*What to work on*. Produce an exact copy of the lines below, starting at the first and ending with the line containing "GGA-PBEsol run on".

*Data below*.
[Start of Attachment]

RPBE run on adsorbed Ti cluster of size n = 5 on Ir(111), lowest-energy structure found, unreacted with the surface (remark: the same calculation in r2SCAN+rVV10 missed its lab check) finished: cluster binding energy per atom vs. separated adatoms on the surface (positive = bound) = -0.48 eV, single-atom removal energy, referenced to an isolated adatom on the surface = -0.85 eV, energy per metal atom referenced to the bulk phase of the metal = -0.80 eV, per-atom atomisation energy of the adsorbed cluster into gas-phase atoms, leaving the clean slab = 5.62 eV, dissociation energy into adsorbed 3-atom and 2-atom clusters = -1.12 eV
GGA-PBEsol run on Rh_3/β-Si3N4(10-10) with surface NH2 and NH densities of 4.5 and 4.5 nm⁻², respectively, lowest-energy structure found, unreacted with the surface (remark: the same calculation in r2SCAN+rVV10 missed its lab check; an atom lies within the surface; may include a change of the surface itself; the flat form isn't level) finished: cluster binding energy per atom vs. separated adatoms on the surface (positive = bound) = 0.77 eV, single-atom removal energy, referenced to an isolated adatom on the surface = 1.56 eV
RPBE run on adsorbed Pd cluster of size n = 6 on Co(0001), lowest-energy structure found, unreacted with the surface (remark: the same calculation in r2SCAN+rVV10 missed its lab check; a larger cell may hold a lower, longer shape) finished: cluster binding energy per atom vs. separated adatoms on the surface (positive = bound) = 0.29 eV, single-atom removal energy, referenced to an isolated adatom on the surface = 0.66 eV, per-atom atomisation energy of the adsorbed cluster into gas-phase atoms, leaving the clean slab = 3.13 eV, dissociation energy into adsorbed 4-atom and 2-atom clusters = 0.85 eV, dissociation energy into adsorbed 3-atom and 3-atom clusters = 0.69 eV
r2SCAN+rVV10 run on Rh_5 on single-layer WS2, lowest-energy structure found, unreacted with the surface (remark: this method missed its lab check) finished: cluster binding energy per atom vs. separated adatoms on the surface (positive = bound) = 0.88 eV, single-atom removal energy, referenced to an isolated adatom on the surface = 1.16 eV, energy per metal atom referenced to the bulk phase of the metal = 2.24 eV, per-atom atomisation energy of the adsorbed cluster into gas-phase atoms, leaving the clean slab = 3.54 eV, dissociation energy into adsorbed 3-atom and 2-atom clusters = 2.02 eV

[End of Attachment]

*Solution for this problem*.
RPBE run on adsorbed Ti cluster of size n = 5 on Ir(111), lowest-energy structure found, unreacted with the surface (remark: the same calculation in r2SCAN+rVV10 missed its lab check) finished: cluster binding energy per atom vs. separated adatoms on the surface (positive = bound) = -0.48 eV, single-atom removal energy, referenced to an isolated adatom on the surface = -0.85 eV, energy per metal atom referenced to the bulk phase of the metal = -0.80 eV, per-atom atomisation energy of the adsorbed cluster into gas-phase atoms, leaving the clean slab = 5.62 eV, dissociation energy into adsorbed 3-atom and 2-atom clusters = -1.12 eV
GGA-PBEsol run on Rh_3/β-Si3N4(10-10) with surface NH2 and NH densities of 4.5 and 4.5 nm⁻², respectively, lowest-energy structure found, unreacted with the surface (remark: the same calculation in r2SCAN+rVV10 missed its lab check; an atom lies within the surface; may include a change of the surface itself; the flat form isn't level) finished: cluster binding energy per atom vs. separated adatoms on the surface (positive = bound) = 0.77 eV, single-atom removal energy, referenced to an isolated adatom on the surface = 1.56 eV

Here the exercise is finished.